* Directions for this task *
Every line of the material is to be duplicated precisely.

━━━ Input

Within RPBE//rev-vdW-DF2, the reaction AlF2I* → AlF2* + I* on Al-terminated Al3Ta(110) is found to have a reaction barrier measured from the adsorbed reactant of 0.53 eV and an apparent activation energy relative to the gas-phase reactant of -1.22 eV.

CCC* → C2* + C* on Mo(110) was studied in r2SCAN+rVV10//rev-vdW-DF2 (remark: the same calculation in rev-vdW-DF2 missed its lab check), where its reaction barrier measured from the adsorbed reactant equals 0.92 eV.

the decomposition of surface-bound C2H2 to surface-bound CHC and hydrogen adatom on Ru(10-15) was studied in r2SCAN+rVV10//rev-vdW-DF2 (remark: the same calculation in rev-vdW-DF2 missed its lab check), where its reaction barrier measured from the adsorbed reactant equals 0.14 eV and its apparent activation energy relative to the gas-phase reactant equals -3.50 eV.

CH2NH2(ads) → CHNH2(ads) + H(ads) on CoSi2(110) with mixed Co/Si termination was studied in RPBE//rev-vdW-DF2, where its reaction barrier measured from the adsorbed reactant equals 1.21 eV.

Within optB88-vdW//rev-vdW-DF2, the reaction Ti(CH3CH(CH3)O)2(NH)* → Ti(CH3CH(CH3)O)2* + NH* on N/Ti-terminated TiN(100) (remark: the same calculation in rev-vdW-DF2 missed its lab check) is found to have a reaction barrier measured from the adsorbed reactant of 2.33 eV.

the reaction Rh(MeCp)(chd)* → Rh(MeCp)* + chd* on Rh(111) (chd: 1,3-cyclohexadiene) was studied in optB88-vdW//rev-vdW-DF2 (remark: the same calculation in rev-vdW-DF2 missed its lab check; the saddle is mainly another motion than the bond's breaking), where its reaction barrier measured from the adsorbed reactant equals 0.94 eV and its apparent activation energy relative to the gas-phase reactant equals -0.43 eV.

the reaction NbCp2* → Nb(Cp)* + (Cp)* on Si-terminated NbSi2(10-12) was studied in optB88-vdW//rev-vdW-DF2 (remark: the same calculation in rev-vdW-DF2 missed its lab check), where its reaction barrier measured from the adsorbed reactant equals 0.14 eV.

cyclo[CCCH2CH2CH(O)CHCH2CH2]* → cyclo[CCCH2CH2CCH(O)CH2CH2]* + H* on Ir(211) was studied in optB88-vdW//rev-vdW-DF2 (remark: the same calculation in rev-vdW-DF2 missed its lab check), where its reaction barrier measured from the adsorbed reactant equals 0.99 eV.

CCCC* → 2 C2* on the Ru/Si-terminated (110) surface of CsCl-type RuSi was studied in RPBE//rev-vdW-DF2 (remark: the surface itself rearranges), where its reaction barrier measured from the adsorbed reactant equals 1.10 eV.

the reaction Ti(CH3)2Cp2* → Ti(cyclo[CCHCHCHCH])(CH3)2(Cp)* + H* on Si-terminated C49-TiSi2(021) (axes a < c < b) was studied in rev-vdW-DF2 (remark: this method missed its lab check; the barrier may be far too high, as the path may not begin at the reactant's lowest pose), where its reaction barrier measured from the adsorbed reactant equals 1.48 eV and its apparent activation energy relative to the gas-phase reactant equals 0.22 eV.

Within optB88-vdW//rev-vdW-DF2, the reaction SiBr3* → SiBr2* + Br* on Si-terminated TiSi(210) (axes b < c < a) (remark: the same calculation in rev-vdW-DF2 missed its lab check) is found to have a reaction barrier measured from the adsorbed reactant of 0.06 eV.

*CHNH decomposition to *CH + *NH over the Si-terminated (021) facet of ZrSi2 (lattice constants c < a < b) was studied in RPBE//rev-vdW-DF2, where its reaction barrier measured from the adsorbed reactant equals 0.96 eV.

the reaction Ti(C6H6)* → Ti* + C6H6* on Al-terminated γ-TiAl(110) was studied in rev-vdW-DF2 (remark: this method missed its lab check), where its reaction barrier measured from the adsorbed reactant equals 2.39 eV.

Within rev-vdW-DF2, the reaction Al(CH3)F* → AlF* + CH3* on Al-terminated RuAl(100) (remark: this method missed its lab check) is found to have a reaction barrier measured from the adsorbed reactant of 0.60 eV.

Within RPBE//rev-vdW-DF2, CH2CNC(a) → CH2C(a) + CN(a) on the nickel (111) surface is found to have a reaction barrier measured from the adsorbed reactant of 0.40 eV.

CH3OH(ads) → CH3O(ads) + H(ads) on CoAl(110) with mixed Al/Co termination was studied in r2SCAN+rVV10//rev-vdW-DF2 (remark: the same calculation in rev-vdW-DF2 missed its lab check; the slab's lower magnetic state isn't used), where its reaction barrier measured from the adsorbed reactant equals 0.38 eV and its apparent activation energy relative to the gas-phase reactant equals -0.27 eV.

━━━━━━

* The completed task *
Within RPBE//rev-vdW-DF2, the reaction AlF2I* → AlF2* + I* on Al-terminated Al3Ta(110) is found to have a reaction barrier measured from the adsorbed reactant of 0.53 eV and an apparent activation energy relative to the gas-phase reactant of -1.22 eV.

CCC* → C2* + C* on Mo(110) was studied in r2SCAN+rVV10//rev-vdW-DF2 (remark: the same calculation in rev-vdW-DF2 missed its lab check), where its reaction barrier measured from the adsorbed reactant equals 0.92 eV.

the decomposition of surface-bound C2H2 to surface-bound CHC and hydrogen adatom on Ru(10-15) was studied in r2SCAN+rVV10//rev-vdW-DF2 (remark: the same calculation in rev-vdW-DF2 missed its lab check), where its reaction barrier measured from the adsorbed reactant equals 0.14 eV and its apparent activation energy relative to the gas-phase reactant equals -3.50 eV.

CH2NH2(ads) → CHNH2(ads) + H(ads) on CoSi2(110) with mixed Co/Si termination was studied in RPBE//rev-vdW-DF2, where its reaction barrier measured from the adsorbed reactant equals 1.21 eV.

Within optB88-vdW//rev-vdW-DF2, the reaction Ti(CH3CH(CH3)O)2(NH)* → Ti(CH3CH(CH3)O)2* + NH* on N/Ti-terminated TiN(100) (remark: the same calculation in rev-vdW-DF2 missed its lab check) is found to have a reaction barrier measured from the adsorbed reactant of 2.33 eV.

the reaction Rh(MeCp)(chd)* → Rh(MeCp)* + chd* on Rh(111) (chd: 1,3-cyclohexadiene) was studied in optB88-vdW//rev-vdW-DF2 (remark: the same calculation in rev-vdW-DF2 missed its lab check; the saddle is mainly another motion than the bond's breaking), where its reaction barrier measured from the adsorbed reactant equals 0.94 eV and its apparent activation energy relative to the gas-phase reactant equals -0.43 eV.

the reaction NbCp2* → Nb(Cp)* + (Cp)* on Si-terminated NbSi2(10-12) was studied in optB88-vdW//rev-vdW-DF2 (remark: the same calculation in rev-vdW-DF2 missed its lab check), where its reaction barrier measured from the adsorbed reactant equals 0.14 eV.

cyclo[CCCH2CH2CH(O)CHCH2CH2]* → cyclo[CCCH2CH2CCH(O)CH2CH2]* + H* on Ir(211) was studied in optB88-vdW//rev-vdW-DF2 (remark: the same calculation in rev-vdW-DF2 missed its lab check), where its reaction barrier measured from the adsorbed reactant equals 0.99 eV.

CCCC* → 2 C2* on the Ru/Si-terminated (110) surface of CsCl-type RuSi was studied in RPBE//rev-vdW-DF2 (remark: the surface itself rearranges), where its reaction barrier measured from the adsorbed reactant equals 1.10 eV.

the reaction Ti(CH3)2Cp2* → Ti(cyclo[CCHCHCHCH])(CH3)2(Cp)* + H* on Si-terminated C49-TiSi2(021) (axes a < c < b) was studied in rev-vdW-DF2 (remark: this method missed its lab check; the barrier may be far too high, as the path may not begin at the reactant's lowest pose), where its reaction barrier measured from the adsorbed reactant equals 1.48 eV and its apparent activation energy relative to the gas-phase reactant equals 0.22 eV.

Within optB88-vdW//rev-vdW-DF2, the reaction SiBr3* → SiBr2* + Br* on Si-terminated TiSi(210) (axes b < c < a) (remark: the same calculation in rev-vdW-DF2 missed its lab check) is found to have a reaction barrier measured from the adsorbed reactant of 0.06 eV.

*CHNH decomposition to *CH + *NH over the Si-terminated (021) facet of ZrSi2 (lattice constants c < a < b) was studied in RPBE//rev-vdW-DF2, where its reaction barrier measured from the adsorbed reactant equals 0.96 eV.

the reaction Ti(C6H6)* → Ti* + C6H6* on Al-terminated γ-TiAl(110) was studied in rev-vdW-DF2 (remark: this method missed its lab check), where its reaction barrier measured from the adsorbed reactant equals 2.39 eV.

Within rev-vdW-DF2, the reaction Al(CH3)F* → AlF* + CH3* on Al-terminated RuAl(100) (remark: this method missed its lab check) is found to have a reaction barrier measured from the adsorbed reactant of 0.60 eV.

Within RPBE//rev-vdW-DF2, CH2CNC(a) → CH2C(a) + CN(a) on the nickel (111) surface is found to have a reaction barrier measured from the adsorbed reactant of 0.40 eV.

CH3OH(ads) → CH3O(ads) + H(ads) on CoAl(110) with mixed Al/Co termination was studied in r2SCAN+rVV10//rev-vdW-DF2 (remark: the same calculation in rev-vdW-DF2 missed its lab check; the slab's lower magnetic state isn't used), where its reaction barrier measured from the adsorbed reactant equals 0.38 eV and its apparent activation energy relative to the gas-phase reactant equals -0.27 eV.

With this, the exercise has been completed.